_The problem:_
Entries follow. Give back exactly the lines starting at the one containing "Task: estimate the PBEsol" and ending at the one containing "Task: estimate the r²SCAN+rVV10 result for the band of the rock", and no other lines.

_The data:_
=-=-=

Task: estimate the ωB97X-D3(BJ) result for gaseous TeHBr⁻ (doublet, anion of: bromohydridotellurium).
Answer: harmonic frequency 1 of 3 (lowest to highest) 128 1/cm, harmonic frequency 2 of 3 (lowest to highest) 339 1/cm and harmonic frequency 3 of 3 (lowest to highest) 2192 1/cm

Task: estimate the DFT (PBEsol) result for the band of the Si-H stretch of SiH bonded to three Si (one mode per cell) at the reacting site after the step PH3(g) → PH2* + H* (at two neighbouring top atoms (bare Si and bare Si)) on H/Si(111) (H-capped everywhere but the reacting site) (1.2 nm² cell) (remark: the product may have lower forms).
Answer: ω$_{harm}$ 2089 1/cm

Q: What does rev-vdW-DF2 give for the band of the bend of OH bonded to two Hf (the lower in wavenumber of 2 such; one mode per cell) at the reacting site after the step OH* + aniline → NHPh* + H2O on hydroxylated m-HfO$_2$($\bar{1}$11) with 2.3 terminal and 2.3 bridging OH groups per nm² (1.3 nm² cell) (remark: such values missed their lab check in r2SCAN+rVV10; the product may have lower forms)?
A: The ω$_{harm}$ is 683 1/cm.

Q: What does r2SCAN meta-GGA give for Si on Ga's site next to Zn on Ga's site in InGaZnO4 (P2/m) (Ga and Zn ordered in rows, charge 0, C1 symmetry, local vibrational mode: the 2nd highest of 4) (remark: its lab check passed, but had no case like this)?
A: The harmonic vibrational wavenumber is 865 1/cm, the harmonic wavenumber for ²⁸Si → ³⁰Si isotopic substitution at the Si atom of the defect is 854 1/cm and the harmonic vibrational frequency with ¹⁸O substituted for ¹⁶O at an O site 1.64 Å from the defect Si atom is 850 1/cm.

Q: What does ωB97X-D3(BJ) give for gaseous CH2I (name: iodomethyl radical)?
A: The harmonic frequency 1 of 6 (lowest to highest) is 251 1/cm, the harmonic frequency 2 of 6 (lowest to highest) is 655 1/cm, the harmonic frequency 3 of 6 (lowest to highest) is 864 1/cm, the harmonic frequency 4 of 6 (lowest to highest) is 1381 1/cm, the harmonic frequency 5 of 6 (lowest to highest) is 3199 1/cm and the harmonic frequency 6 of 6 (lowest to highest) is 3344 1/cm.

Q: What does r²SCAN+rVV10 give for the band of the rock of NH2 bonded to Si (mixed with the rock of CH3 bonded to Si; one mode per cell) at the reacting site after the step N-H* + SiMe3Cl → N-SiMe3* + HCl on β-Si$_3$N$_4$(0001) with 6.0 NH$_2$/nm² and 6.0 NH/nm² (1.5 nm² cell) (remark: such values missed their lab check in r2SCAN+rVV10; the product may have lower forms)?
A: The ω$_{harm}$ is 844 1/cm.

Q: What does r²SCAN+rVV10 give for a gain peak (mostly the O-H stretch of weakly hydrogen-bonded OH bonded to Si; the lower in wavenumber of 2 such) in the infrared difference spectrum (after less before, reacting groups only, field normal to the surface, 20 cm-1 line width) of the step O-H* + HfCl4 → O-HfCl3* + HCl on amorphous SiO$_2$ with 4.1 OH/nm² (1.5 nm² cell) (remark: such values missed their lab check in r2SCAN+rVV10; one small patch, and a learned potential made the glass; the product may have lower forms)?
A: The ω$_{harm}$ is 3721 1/cm.

Task: estimate the r²SCAN+rVV10 result for the band of the skeletal bend at C bonded to two C and N (mixed with the skeletal bend at CH bonded to two C and Ru; the 2nd highest in wavenumber of 3 such; one mode per cell) at the reacting site after the step aniline → NHPh* + H* (aniline dissociates at a bond to H) on Ru(0001) with no preadsorbed species (1.0 nm² cell) (remark: such values missed their lab check in r2SCAN+rVV10; the product may have lower forms).
Answer: ω$_{harm}$ 509 1/cm and harmonic wavenumber after deuteration (H → D) 492 1/cm

Task: estimate the r2SCAN meta-GGA result for Hf on Al's site next to interstitial N in wurtzite AlN (P63mc) (charge -2, Cs symmetry, local vibrational mode: the highest of 3).
Answer: harmonic vibrational wavenumber 1085 1/cm, harmonic frequency calculated in the 72-atom host supercell with one k-point 1074 1/cm, harmonic LVM frequency (defect nitrogen as ¹⁵N instead of ¹⁴N) 1081 1/cm and ω$_{harm}$ (¹⁴N → ¹⁵N at an N 2.28 Å from the defect N) 1058 1/cm

Task: estimate the PBEsol at r²SCAN's lattice result for the Be–H complex (Be$_{\mathrm{Ga}}$–H$_{\mathrm{i}}$) in gallium nitride (charge 0, C3v symmetry, local vibrational mode: the 3rd highest of 5, in a phonon gap) (remark: its lab check passed, but had no case like this).
Answer: harmonic vibrational wavenumber 509 1/cm

Task: estimate the ωB97X-D3(BJ) result for gaseous FeOF (name: fluorooxoiron) (remark: a ground state's spin is unsure).
Answer: harmonic frequency 1 of 3 (lowest to highest) 38 1/cm, harmonic frequency 2 of 3 (lowest to highest) 634 1/cm and harmonic frequency 3 of 3 (lowest to highest) 944 1/cm

Q: What does HSE06 at r²SCAN's lattice give for the Cl–N complex (Cl$_{\mathrm{C}}$–N$_{\mathrm{i}}$) in 4H-silicon carbide (#186) (4H polytype, charge 0, Cs symmetry, local vibrational mode: the only one found about its light atoms)?
A: The harmonic vibrational wavenumber is 1175 1/cm.

Q: What does RPBE at r²SCAN's lattice give for Be replacing Al (Be$_{\mathrm{Al}}$) in α-alumina (#167) (charge +1, C1 but nearly C3 symmetry, local vibrational mode: the highest of 2) (remark: its lab check passed, but had no case like this; may lie within the host's longitudinal optical band)?
A: The harmonic vibrational wavenumber is 912 1/cm.

Task: estimate the r²SCAN+rVV10 result for the band of the rock of CH3 bonded to Si (mixed with the antisymmetric Si-C stretch of CH3 bonded to Si; the 3rd highest in wavenumber of 3 such; 2 modes per cell) at the reacting site after the step O-H* + SiMe3(NMe2) → O-SiMe3* + HNMe2 on hydroxylated m-ZrO$_2$($\bar{1}$11) (4.5 μ-OH per nm²) (1.3 nm² cell) (remark: such values missed their lab check in r2SCAN+rVV10; the product may have lower forms).
Answer: harmonic vibrational frequency (intensity-weighted average) 680 1/cm and harmonic wavenumber after deuteration (H → D) 530 1/cm

Task: estimate the ωB97X-D3(BJ) result for gaseous SnFCl2⁺ (singlet, cation of: dichlorofluorotin).
Answer: harmonic frequency 1 of 6 (lowest to highest) 100 1/cm, harmonic frequency 2 of 6 (lowest to highest) 127 1/cm, harmonic frequency 3 of 6 (lowest to highest) 150 1/cm, harmonic frequency 4 of 6 (lowest to highest) 430 1/cm, harmonic frequency 5 of 6 (lowest to highest) 496 1/cm and harmonic frequency 6 of 6 (lowest to highest) 725 1/cm

Q: What does ωB97X-D3(BJ) give for gaseous PdOBr⁻ (triplet, anion of: bromooxopalladium)?
A: The harmonic frequency 1 of 4 (lowest to highest) is 90 1/cm, the harmonic frequency 2 of 4 (lowest to highest) is 92 1/cm, the harmonic frequency 3 of 4 (lowest to highest) is 218 1/cm and the harmonic frequency 4 of 4 (lowest to highest) is 742 1/cm.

=-=-=

_Solution for this problem:_
Task: estimate the PBEsol at r²SCAN's lattice result for the Be–H complex (Be$_{\mathrm{Ga}}$–H$_{\mathrm{i}}$) in gallium nitride (charge 0, C3v symmetry, local vibrational mode: the 3rd highest of 5, in a phonon gap) (remark: its lab check passed, but had no case like this).
Answer: harmonic vibrational wavenumber 509 1/cm

Task: estimate the ωB97X-D3(BJ) result for gaseous FeOF (name: fluorooxoiron) (remark: a ground state's spin is unsure).
Answer: harmonic frequency 1 of 3 (lowest to highest) 38 1/cm, harmonic frequency 2 of 3 (lowest to highest) 634 1/cm and harmonic frequency 3 of 3 (lowest to highest) 944 1/cm

Q: What does HSE06 at r²SCAN's lattice give for the Cl–N complex (Cl$_{\mathrm{C}}$–N$_{\mathrm{i}}$) in 4H-silicon carbide (#186) (4H polytype, charge 0, Cs symmetry, local vibrational mode: the only one found about its light atoms)?
A: The harmonic vibrational wavenumber is 1175 1/cm.

Q: What does RPBE at r²SCAN's lattice give for Be replacing Al (Be$_{\mathrm{Al}}$) in α-alumina (#167) (charge +1, C1 but nearly C3 symmetry, local vibrational mode: the highest of 2) (remark: its lab check passed, but had no case like this; may lie within the host's longitudinal optical band)?
A: The harmonic vibrational wavenumber is 912 1/cm.

Task: estimate the r²SCAN+rVV10 result for the band of the rock of CH3 bonded to Si (mixed with the antisymmetric Si-C stretch of CH3 bonded to Si; the 3rd highest in wavenumber of 3 such; 2 modes per cell) at the reacting site after the step O-H* + SiMe3(NMe2) → O-SiMe3* + HNMe2 on hydroxylated m-ZrO$_2$($\bar{1}$11) (4.5 μ-OH per nm²) (1.3 nm² cell) (remark: such values missed their lab check in r2SCAN+rVV10; the product may have lower forms).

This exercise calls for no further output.